■ AIM OF THE TASK
Find every line in the records that holds the string "formation". Copy each one.

====

We ran PBE0-D3(BJ)//ωB97X-D3(BJ) on the gas-phase dissociative electron attachment e⁻ + TaHCl2 → TaHCl⁻ + Cl (remark: not checked against measurements; a ground state's spin is unsure) and found that its 0 K thermochemical limit for the reaction is 4.06 eV.
We ran r2SCAN-D4//ωB97X-D3(BJ) on the CrOF⁺ + F + 2e⁻ channel in electron ionization of gaseous CrOF2 (remark: not checked against measurements) and found that its 0 K thermochemical limit for the reaction is 14.50 eV.
When the gas-phase ion-pair formation e⁻ + TiF2(OH) → TiF2⁺ + OH⁻ + e⁻ is calculated with B2GP-PLYP-D3(BJ)//ωB97X-D3(BJ) (remark: not checked against measurements), the 0 K thermochemical limit for the reaction is 11.33 eV.
When the gas-phase dissociative ionization e⁻ + GaMe(nPr) → Ga(nPr) + CH3⁺ + 2 e⁻ is calculated with r2SCAN-D4//ωB97X-D3(BJ) (remark: not checked against measurements), the 0 K thermochemical limit for the reaction is 11.64 eV.
When dissociative attachment (e + IrH → Ir + H⁻, gas phase) is calculated with PBE0-D3(BJ)//ωB97X-D3(BJ) (remark: not checked against measurements; includes a large, rough spin-orbit shift), the 0 K thermochemical limit for the reaction is 2.38 eV.
When the gas-phase dissociative electron attachment e⁻ + WF5(NHMe) → WF5 + NHMe⁻ is calculated with r2SCAN-D4//ωB97X-D3(BJ) (remark: not checked against measurements), the 0 K thermochemical limit for the reaction is 3.18 eV.
We ran r2SCAN-D4//ωB97X-D3(BJ) on the gas-phase ion-pair formation e⁻ + InMe2(Me-amd) → InMe2⁺ + Me-amd⁻ + e⁻ (Me-amd: N,N'-dimethylacetamidinato) (remark: not checked against measurements) and found that its 0 K thermochemical limit for the reaction is 7.72 eV.
When the gas-phase dissociative electron attachment e⁻ + RuI(CO)4 → Ru(CO)4⁻ + I is calculated with r2SCAN-D4//ωB97X-D3(BJ) (remark: not checked against measurements), the 0 K thermochemical limit for the reaction is -0.14 eV.
When the gas-phase dissociative electron attachment e⁻ + ZnEt(OEt) → Zn(OEt) + C2H5⁻ is calculated with PBE0-D3(BJ)//ωB97X-D3(BJ) (remark: not checked against measurements), the 0 K thermochemical limit for the reaction is 3.22 eV.
We ran ωB97M-V//ωB97X-D3(BJ) on the gas-phase dissociative electron attachment e⁻ + WO2H(OiPr) → WO2H⁻ + OiPr (remark: not checked against measurements; a ground state's spin is unsure; spin-contaminated) and found that its 0 K thermochemical limit for the reaction is 2.91 eV.
We ran ωB97M-V//ωB97X-D3(BJ) on the gas-phase ion-pair formation e⁻ + In(NMe2)3 → In(NMe2)2⁺ + NMe2⁻ + e⁻ (remark: not checked against measurements; a ground state's spin is unsure) and found that its 0 K thermochemical limit for the reaction is 8.27 eV.
We ran PBE0-D3(BJ)//ωB97X-D3(BJ) on the gas-phase dissociative electron attachment e⁻ + WO2Me2 → W(O)Me2 + O⁻ (remark: not checked against measurements; a ground state's spin is unsure) and found that its 0 K thermochemical limit for the reaction is 6.17 eV.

====

■ EXERCISE SOLUTION
When the gas-phase ion-pair formation e⁻ + TiF2(OH) → TiF2⁺ + OH⁻ + e⁻ is calculated with B2GP-PLYP-D3(BJ)//ωB97X-D3(BJ) (remark: not checked against measurements), the 0 K thermochemical limit for the reaction is 11.33 eV.
We ran r2SCAN-D4//ωB97X-D3(BJ) on the gas-phase ion-pair formation e⁻ + InMe2(Me-amd) → InMe2⁺ + Me-amd⁻ + e⁻ (Me-amd: N,N'-dimethylacetamidinato) (remark: not checked against measurements) and found that its 0 K thermochemical limit for the reaction is 7.72 eV.
We ran ωB97M-V//ωB97X-D3(BJ) on the gas-phase ion-pair formation e⁻ + In(NMe2)3 → In(NMe2)2⁺ + NMe2⁻ + e⁻ (remark: not checked against measurements; a ground state's spin is unsure) and found that its 0 K thermochemical limit for the reaction is 8.27 eV.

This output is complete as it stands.